*Prompt*:
Below are lines of data, and only some are wanted. Please repeat exactly those from the line that has "We ran ML-r²SCAN+rVV10 on P8H17Cl4N3O4Sn" through the line that has "When K2Zn2Be2Hf3O11 in".

*Entries supplied*:

......

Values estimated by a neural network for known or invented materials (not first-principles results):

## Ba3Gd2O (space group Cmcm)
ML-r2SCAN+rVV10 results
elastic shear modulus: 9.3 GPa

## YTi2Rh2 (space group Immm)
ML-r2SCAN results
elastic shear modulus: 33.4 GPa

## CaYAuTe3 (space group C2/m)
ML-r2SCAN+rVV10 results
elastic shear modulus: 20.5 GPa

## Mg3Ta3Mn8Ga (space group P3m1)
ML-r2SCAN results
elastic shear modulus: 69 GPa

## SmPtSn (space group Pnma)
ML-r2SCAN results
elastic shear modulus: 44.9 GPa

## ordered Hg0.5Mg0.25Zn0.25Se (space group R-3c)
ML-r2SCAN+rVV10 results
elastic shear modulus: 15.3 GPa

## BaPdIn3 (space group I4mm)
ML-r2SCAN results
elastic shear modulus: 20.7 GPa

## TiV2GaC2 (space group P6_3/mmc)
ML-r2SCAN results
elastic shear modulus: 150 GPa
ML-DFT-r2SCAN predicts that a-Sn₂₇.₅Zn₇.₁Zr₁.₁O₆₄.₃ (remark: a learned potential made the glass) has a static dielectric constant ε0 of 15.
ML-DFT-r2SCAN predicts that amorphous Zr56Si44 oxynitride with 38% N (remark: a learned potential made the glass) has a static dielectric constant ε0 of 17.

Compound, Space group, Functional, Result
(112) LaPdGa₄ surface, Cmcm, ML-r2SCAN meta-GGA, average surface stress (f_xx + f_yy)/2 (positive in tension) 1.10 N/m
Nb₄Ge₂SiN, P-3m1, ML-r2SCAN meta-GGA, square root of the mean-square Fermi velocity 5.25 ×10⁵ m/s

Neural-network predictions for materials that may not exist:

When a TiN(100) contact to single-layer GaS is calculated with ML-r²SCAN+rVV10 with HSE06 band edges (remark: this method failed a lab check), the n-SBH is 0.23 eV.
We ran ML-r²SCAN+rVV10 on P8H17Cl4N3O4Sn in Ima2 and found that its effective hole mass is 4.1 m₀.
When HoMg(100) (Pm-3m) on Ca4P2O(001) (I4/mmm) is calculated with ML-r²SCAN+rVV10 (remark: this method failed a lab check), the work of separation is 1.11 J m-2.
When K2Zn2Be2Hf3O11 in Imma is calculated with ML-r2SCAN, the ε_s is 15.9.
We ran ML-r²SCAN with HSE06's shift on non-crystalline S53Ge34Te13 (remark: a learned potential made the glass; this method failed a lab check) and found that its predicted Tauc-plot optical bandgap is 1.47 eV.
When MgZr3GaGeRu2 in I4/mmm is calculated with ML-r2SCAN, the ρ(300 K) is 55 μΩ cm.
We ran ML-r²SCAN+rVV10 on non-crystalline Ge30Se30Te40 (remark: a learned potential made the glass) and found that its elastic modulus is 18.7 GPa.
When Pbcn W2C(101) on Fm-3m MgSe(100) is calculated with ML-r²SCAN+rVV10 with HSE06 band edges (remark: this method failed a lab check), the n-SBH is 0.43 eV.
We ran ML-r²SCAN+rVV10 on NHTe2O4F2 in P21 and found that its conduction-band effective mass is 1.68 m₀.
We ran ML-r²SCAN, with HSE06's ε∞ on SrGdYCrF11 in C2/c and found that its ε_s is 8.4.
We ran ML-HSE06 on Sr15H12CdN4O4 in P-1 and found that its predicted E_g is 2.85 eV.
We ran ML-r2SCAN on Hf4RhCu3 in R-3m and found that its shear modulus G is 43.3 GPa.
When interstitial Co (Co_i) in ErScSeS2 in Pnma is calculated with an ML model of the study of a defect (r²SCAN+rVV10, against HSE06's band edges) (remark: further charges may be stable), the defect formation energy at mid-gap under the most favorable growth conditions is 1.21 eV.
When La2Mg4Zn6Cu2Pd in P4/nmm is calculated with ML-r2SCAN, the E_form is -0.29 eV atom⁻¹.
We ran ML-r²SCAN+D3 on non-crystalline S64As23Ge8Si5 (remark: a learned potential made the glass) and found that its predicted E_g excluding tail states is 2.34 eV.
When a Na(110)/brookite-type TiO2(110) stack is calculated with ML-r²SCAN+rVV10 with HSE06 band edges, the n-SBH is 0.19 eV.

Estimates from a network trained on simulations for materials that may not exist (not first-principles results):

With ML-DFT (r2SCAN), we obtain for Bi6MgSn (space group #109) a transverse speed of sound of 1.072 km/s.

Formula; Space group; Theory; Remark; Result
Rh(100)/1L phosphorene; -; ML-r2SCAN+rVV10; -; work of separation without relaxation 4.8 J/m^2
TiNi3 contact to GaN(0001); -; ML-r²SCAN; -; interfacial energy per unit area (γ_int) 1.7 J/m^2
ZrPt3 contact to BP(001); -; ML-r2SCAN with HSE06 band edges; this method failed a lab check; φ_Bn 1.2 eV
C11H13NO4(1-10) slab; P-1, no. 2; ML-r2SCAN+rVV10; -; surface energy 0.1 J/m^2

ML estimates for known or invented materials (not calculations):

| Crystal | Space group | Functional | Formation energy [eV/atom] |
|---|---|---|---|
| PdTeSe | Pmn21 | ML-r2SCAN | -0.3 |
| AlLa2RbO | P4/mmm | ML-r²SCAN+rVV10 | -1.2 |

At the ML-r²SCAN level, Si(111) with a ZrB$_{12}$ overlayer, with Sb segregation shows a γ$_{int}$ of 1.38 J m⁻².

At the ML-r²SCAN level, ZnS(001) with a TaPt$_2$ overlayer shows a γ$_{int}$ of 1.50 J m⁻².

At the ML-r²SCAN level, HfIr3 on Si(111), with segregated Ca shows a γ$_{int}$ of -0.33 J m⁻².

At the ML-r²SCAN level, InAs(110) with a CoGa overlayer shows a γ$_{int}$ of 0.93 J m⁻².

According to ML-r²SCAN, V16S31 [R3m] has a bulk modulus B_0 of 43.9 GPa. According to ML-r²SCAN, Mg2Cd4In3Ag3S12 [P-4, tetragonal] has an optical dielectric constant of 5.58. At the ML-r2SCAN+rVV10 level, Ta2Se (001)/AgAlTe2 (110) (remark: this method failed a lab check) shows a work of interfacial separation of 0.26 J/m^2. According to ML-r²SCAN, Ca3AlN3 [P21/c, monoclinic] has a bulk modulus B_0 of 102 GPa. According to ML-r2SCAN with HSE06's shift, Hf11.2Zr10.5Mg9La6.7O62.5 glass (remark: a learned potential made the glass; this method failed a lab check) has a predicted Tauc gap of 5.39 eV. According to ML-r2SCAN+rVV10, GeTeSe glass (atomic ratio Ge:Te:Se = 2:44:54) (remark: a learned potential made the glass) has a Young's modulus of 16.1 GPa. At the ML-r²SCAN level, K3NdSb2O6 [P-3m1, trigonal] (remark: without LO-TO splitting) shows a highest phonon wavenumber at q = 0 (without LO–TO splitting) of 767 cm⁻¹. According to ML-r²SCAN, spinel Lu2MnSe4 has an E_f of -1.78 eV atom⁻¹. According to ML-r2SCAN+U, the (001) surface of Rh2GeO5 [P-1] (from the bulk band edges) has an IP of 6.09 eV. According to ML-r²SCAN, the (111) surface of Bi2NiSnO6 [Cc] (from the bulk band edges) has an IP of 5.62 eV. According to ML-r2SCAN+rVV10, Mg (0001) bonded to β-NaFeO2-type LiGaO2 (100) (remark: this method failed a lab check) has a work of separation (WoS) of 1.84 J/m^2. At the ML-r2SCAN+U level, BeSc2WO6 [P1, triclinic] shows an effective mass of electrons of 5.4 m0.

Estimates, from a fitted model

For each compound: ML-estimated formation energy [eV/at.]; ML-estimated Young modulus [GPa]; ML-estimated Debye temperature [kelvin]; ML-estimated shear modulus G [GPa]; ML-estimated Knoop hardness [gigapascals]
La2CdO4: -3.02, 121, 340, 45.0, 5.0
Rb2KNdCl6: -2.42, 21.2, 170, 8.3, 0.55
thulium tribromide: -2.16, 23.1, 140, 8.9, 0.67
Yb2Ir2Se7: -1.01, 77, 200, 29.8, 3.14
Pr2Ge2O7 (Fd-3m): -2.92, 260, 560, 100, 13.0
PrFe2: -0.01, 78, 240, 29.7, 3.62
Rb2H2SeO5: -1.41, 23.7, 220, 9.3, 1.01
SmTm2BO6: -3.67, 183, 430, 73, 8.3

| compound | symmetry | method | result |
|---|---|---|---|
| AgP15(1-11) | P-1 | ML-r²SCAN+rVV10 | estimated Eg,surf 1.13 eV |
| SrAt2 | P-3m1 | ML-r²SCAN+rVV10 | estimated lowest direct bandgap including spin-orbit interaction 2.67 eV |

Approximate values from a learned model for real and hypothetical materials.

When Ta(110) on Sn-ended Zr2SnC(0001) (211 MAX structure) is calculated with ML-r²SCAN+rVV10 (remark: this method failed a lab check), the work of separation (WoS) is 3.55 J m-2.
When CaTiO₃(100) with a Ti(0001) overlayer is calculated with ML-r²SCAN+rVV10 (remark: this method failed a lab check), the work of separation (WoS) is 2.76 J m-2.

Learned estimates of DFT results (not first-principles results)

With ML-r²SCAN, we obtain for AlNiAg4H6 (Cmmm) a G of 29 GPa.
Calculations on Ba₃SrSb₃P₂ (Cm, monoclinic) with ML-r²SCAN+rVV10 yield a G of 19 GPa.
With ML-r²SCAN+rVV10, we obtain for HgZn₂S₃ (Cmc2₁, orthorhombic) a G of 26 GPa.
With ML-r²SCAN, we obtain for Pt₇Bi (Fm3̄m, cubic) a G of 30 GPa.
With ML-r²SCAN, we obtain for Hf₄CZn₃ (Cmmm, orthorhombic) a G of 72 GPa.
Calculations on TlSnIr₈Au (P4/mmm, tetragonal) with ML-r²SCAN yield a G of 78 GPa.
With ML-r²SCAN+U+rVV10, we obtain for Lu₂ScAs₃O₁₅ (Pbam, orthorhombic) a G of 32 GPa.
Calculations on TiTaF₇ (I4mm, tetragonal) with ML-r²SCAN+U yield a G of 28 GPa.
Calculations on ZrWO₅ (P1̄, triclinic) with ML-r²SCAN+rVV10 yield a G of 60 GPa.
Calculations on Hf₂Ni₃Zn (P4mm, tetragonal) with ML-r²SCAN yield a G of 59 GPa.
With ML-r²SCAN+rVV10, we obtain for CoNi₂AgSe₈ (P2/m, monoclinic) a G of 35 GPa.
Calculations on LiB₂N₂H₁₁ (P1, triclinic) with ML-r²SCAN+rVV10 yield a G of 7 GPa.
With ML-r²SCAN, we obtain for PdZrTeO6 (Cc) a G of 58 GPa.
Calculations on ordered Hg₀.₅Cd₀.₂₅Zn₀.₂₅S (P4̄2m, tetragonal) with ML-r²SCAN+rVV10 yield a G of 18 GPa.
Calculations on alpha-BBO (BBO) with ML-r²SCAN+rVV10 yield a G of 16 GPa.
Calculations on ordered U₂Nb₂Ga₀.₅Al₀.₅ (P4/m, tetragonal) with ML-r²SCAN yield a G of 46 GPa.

......

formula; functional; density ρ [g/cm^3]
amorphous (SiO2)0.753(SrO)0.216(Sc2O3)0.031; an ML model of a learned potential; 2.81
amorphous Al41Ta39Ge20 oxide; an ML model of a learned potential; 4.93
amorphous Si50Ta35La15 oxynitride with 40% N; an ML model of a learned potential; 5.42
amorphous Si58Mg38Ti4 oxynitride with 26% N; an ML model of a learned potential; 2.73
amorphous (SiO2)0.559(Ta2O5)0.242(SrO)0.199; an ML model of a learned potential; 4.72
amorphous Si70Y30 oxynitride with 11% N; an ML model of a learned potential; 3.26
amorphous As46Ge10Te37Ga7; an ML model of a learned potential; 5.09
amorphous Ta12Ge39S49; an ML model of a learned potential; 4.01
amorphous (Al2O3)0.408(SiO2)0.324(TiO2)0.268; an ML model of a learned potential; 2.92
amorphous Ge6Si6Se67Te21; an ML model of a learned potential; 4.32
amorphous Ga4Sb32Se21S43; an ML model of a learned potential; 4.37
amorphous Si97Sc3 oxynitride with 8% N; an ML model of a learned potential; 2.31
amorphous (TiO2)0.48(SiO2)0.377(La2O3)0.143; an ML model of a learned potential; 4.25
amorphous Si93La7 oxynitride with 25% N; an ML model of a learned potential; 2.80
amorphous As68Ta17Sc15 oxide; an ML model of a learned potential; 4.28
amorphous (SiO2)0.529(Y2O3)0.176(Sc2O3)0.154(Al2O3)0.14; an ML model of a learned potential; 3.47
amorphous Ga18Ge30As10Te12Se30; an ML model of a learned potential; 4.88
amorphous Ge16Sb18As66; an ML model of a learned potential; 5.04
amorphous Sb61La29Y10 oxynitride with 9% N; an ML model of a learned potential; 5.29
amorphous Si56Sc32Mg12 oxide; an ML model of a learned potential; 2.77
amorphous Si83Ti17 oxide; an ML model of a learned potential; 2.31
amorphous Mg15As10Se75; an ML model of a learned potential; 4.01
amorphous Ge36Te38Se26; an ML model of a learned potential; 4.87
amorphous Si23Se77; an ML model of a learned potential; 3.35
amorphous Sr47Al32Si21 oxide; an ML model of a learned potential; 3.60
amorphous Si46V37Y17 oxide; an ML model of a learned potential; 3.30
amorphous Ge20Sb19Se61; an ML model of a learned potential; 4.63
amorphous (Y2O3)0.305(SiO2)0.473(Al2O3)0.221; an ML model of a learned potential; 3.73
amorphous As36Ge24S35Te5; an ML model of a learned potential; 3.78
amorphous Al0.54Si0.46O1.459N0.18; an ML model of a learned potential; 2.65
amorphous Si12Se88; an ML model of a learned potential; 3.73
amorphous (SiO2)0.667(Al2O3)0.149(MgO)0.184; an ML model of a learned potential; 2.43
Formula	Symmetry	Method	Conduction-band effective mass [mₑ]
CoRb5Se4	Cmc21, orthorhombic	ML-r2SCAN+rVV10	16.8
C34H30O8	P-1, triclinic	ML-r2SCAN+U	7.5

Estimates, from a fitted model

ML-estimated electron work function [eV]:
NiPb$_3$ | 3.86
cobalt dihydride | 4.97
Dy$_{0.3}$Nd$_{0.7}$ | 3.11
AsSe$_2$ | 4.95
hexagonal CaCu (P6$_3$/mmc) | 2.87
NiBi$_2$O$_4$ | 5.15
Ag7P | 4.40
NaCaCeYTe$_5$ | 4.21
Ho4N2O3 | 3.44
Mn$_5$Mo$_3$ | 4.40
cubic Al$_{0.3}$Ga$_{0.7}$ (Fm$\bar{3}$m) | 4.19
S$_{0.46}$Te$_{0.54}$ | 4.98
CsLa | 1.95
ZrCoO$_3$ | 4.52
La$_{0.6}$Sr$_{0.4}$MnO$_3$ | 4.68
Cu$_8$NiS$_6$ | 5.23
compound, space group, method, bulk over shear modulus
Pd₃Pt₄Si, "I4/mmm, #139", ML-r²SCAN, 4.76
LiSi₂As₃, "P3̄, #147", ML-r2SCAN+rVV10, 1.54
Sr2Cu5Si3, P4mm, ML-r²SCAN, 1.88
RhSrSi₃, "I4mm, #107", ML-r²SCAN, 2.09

......

*Answer for this exercise*:
We ran ML-r²SCAN+rVV10 on P8H17Cl4N3O4Sn in Ima2 and found that its effective hole mass is 4.1 m₀.
When HoMg(100) (Pm-3m) on Ca4P2O(001) (I4/mmm) is calculated with ML-r²SCAN+rVV10 (remark: this method failed a lab check), the work of separation is 1.11 J m-2.
When K2Zn2Be2Hf3O11 in Imma is calculated with ML-r2SCAN, the ε_s is 15.9.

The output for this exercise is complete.